### Work to complete
In the entries below, the lines from the one with "cadmium thioindate &" through the one with "YSc2InN4 & I-4m2, No." are to be copied exactly; both ends count.

---------- Input records

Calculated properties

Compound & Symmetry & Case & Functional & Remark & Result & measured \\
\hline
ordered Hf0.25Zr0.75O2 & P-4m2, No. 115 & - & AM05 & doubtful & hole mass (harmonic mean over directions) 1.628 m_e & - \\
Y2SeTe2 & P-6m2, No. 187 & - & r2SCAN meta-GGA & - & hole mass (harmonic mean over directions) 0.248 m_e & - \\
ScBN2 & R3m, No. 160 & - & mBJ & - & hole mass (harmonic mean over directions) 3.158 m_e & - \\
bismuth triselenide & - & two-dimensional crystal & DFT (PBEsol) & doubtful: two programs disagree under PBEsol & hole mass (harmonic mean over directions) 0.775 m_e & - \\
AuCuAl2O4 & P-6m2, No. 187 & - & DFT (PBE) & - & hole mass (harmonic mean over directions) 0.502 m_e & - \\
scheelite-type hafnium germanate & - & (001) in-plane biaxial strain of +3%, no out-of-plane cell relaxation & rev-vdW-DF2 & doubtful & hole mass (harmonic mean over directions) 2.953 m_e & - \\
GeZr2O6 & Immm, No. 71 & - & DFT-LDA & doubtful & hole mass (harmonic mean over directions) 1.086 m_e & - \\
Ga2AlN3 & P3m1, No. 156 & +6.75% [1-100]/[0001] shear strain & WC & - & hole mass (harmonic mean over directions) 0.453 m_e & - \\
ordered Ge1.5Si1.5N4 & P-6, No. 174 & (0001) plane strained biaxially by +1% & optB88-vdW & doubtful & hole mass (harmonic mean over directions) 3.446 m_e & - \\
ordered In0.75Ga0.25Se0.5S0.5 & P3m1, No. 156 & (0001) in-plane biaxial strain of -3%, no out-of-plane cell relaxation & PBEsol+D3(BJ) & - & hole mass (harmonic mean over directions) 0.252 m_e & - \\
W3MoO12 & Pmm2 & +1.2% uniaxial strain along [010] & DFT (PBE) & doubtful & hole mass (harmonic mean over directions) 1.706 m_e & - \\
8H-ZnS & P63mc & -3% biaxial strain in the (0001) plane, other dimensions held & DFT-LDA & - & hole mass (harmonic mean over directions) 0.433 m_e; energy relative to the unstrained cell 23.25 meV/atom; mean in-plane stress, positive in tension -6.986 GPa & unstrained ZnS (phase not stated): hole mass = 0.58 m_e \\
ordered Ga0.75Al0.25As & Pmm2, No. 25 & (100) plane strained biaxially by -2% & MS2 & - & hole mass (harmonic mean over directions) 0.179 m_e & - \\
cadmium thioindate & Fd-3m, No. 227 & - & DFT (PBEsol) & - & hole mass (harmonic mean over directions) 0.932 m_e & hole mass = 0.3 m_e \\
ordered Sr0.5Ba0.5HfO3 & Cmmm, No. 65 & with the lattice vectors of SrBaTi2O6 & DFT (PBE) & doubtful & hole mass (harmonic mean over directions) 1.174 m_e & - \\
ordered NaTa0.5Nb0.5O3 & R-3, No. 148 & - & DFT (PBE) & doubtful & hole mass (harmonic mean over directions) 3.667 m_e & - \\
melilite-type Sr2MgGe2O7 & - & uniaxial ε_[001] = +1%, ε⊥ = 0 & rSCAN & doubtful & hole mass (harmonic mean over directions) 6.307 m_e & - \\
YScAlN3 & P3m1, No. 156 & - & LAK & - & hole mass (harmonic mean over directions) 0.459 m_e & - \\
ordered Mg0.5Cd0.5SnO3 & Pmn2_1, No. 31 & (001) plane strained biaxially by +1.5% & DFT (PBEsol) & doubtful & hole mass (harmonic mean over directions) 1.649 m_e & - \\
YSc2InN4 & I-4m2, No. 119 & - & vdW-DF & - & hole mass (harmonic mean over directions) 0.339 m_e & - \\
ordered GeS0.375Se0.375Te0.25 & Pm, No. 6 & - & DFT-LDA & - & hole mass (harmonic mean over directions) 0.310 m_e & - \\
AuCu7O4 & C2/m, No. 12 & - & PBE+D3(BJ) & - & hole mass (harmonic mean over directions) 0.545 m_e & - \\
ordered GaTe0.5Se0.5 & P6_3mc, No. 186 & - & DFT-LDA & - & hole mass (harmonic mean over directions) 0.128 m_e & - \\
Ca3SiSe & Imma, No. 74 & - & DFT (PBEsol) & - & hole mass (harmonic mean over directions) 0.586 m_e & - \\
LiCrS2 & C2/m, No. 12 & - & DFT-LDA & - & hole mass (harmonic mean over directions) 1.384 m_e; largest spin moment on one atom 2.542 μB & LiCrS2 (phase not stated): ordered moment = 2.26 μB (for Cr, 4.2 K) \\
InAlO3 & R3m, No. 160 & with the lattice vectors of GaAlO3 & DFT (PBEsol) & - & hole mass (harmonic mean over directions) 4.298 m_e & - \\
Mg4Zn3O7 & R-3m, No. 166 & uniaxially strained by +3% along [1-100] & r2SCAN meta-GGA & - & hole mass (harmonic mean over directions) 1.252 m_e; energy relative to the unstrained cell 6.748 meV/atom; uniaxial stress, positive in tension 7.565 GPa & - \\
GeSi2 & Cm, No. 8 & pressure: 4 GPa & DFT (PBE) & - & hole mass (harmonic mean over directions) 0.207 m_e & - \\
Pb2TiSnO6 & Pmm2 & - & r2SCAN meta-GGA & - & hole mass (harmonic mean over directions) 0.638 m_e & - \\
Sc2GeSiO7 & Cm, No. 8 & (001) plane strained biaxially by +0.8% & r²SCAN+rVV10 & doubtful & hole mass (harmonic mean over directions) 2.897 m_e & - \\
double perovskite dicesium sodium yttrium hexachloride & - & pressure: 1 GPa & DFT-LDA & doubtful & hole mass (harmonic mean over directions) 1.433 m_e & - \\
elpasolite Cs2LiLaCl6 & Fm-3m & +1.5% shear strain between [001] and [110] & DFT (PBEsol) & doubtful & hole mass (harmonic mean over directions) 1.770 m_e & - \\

--------------------
---------- Input records

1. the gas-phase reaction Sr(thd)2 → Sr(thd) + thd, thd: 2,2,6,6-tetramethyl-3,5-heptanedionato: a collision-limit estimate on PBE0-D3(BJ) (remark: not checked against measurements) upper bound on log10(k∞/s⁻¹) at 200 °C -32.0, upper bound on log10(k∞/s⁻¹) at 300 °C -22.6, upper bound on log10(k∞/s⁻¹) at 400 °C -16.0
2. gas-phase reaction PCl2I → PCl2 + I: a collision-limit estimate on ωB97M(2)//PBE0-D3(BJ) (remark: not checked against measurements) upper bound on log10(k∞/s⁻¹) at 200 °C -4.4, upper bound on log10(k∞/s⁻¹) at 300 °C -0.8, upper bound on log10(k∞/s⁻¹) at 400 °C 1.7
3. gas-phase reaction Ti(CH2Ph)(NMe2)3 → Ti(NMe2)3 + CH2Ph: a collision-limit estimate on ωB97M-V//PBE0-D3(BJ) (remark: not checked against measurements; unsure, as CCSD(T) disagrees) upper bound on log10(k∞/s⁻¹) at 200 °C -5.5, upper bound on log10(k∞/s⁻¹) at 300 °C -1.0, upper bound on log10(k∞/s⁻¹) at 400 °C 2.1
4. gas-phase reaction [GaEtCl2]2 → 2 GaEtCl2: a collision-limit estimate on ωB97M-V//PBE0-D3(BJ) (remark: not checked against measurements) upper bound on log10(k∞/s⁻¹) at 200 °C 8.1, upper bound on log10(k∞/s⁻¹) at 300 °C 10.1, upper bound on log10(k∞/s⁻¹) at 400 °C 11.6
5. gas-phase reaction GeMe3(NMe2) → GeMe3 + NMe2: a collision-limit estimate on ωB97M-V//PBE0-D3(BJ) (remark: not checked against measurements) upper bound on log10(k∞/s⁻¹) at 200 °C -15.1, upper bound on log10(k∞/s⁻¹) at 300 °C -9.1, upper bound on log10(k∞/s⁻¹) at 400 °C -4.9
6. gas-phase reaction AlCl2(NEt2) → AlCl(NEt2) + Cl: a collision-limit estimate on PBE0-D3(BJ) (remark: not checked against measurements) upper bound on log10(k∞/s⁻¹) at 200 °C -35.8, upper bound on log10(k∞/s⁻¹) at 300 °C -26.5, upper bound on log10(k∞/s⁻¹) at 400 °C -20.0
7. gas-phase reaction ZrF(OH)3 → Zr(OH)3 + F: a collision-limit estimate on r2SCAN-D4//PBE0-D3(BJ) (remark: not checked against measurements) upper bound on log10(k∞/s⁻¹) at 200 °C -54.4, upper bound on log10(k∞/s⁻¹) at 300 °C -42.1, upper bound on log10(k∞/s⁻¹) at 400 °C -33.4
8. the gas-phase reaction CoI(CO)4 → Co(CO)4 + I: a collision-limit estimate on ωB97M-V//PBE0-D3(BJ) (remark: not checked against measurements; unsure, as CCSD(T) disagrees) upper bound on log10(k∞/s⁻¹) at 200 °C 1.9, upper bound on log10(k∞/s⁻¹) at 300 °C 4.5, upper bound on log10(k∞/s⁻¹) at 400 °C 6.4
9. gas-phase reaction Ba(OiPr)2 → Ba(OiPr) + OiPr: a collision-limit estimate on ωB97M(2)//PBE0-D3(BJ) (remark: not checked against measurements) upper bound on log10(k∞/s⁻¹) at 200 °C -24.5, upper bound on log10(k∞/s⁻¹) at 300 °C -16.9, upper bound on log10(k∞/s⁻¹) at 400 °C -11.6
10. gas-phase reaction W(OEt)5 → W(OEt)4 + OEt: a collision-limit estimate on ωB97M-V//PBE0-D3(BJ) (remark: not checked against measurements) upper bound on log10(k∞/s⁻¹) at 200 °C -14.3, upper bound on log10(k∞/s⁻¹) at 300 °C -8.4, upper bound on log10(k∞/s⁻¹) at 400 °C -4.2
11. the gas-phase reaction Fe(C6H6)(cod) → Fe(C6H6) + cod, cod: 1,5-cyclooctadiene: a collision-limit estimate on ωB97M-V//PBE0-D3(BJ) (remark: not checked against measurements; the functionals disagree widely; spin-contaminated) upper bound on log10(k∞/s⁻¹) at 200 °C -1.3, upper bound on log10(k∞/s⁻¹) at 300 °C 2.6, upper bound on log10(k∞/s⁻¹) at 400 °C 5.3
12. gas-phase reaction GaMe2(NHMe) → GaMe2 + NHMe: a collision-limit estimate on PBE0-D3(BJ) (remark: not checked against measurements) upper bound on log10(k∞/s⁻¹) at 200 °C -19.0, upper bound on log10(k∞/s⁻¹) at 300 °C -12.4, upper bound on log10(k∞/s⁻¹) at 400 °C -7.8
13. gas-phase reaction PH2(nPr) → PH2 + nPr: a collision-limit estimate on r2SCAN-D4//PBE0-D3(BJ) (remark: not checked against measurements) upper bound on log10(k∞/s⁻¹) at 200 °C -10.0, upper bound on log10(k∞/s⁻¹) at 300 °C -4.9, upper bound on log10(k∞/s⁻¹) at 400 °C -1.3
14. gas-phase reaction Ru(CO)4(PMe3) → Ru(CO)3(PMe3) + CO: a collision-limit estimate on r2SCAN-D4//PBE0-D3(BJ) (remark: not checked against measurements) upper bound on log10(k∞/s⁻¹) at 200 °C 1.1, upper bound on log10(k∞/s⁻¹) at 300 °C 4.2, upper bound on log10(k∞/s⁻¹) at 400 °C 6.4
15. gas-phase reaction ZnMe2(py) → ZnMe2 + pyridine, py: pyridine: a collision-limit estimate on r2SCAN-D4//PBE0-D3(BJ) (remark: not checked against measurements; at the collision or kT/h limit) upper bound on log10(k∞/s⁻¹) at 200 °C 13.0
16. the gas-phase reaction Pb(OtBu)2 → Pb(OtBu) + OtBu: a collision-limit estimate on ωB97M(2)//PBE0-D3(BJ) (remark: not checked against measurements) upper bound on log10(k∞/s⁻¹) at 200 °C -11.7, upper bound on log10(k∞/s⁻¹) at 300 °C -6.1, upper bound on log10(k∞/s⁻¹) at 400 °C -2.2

--------------------

### Task output
cadmium thioindate & Fd-3m, No. 227 & - & DFT (PBEsol) & - & hole mass (harmonic mean over directions) 0.932 m_e & hole mass = 0.3 m_e \\
ordered Sr0.5Ba0.5HfO3 & Cmmm, No. 65 & with the lattice vectors of SrBaTi2O6 & DFT (PBE) & doubtful & hole mass (harmonic mean over directions) 1.174 m_e & - \\
ordered NaTa0.5Nb0.5O3 & R-3, No. 148 & - & DFT (PBE) & doubtful & hole mass (harmonic mean over directions) 3.667 m_e & - \\
melilite-type Sr2MgGe2O7 & - & uniaxial ε_[001] = +1%, ε⊥ = 0 & rSCAN & doubtful & hole mass (harmonic mean over directions) 6.307 m_e & - \\
YScAlN3 & P3m1, No. 156 & - & LAK & - & hole mass (harmonic mean over directions) 0.459 m_e & - \\
ordered Mg0.5Cd0.5SnO3 & Pmn2_1, No. 31 & (001) plane strained biaxially by +1.5% & DFT (PBEsol) & doubtful & hole mass (harmonic mean over directions) 1.649 m_e & - \\
YSc2InN4 & I-4m2, No. 119 & - & vdW-DF & - & hole mass (harmonic mean over directions) 0.339 m_e & - \\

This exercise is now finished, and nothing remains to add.